- [EXERCISE REQUIREMENTS]:
Write out every line of the data below exactly as given.
*****
crystal & symmetry & system & method & remark & energy of substitution [eV] \\
\hline
YScInN3 & Imm2 & tin at the indium position, 1 in 9 & PET-OMat-S (machine-learned potential) & - & 0.27 \\
HfO2 & P42/nmc & Zr substituting for Hf, 1 in 8 & SevenNet-l3i5 (machine-learned potential) & - & 0.60 \\
SrCuNiAs2 & I-4m2 & bismuth at the arsenic position, 1 in 10 & GGA-PBE & - & 0.97 \\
*****
- [OUTPUT OF THE TASK]:
crystal & symmetry & system & method & remark & energy of substitution [eV] \\
\hline
YScInN3 & Imm2 & tin at the indium position, 1 in 9 & PET-OMat-S (machine-learned potential) & - & 0.27 \\
HfO2 & P42/nmc & Zr substituting for Hf, 1 in 8 & SevenNet-l3i5 (machine-learned potential) & - & 0.60 \\
SrCuNiAs2 & I-4m2 & bismuth at the arsenic position, 1 in 10 & GGA-PBE & - & 0.97 \\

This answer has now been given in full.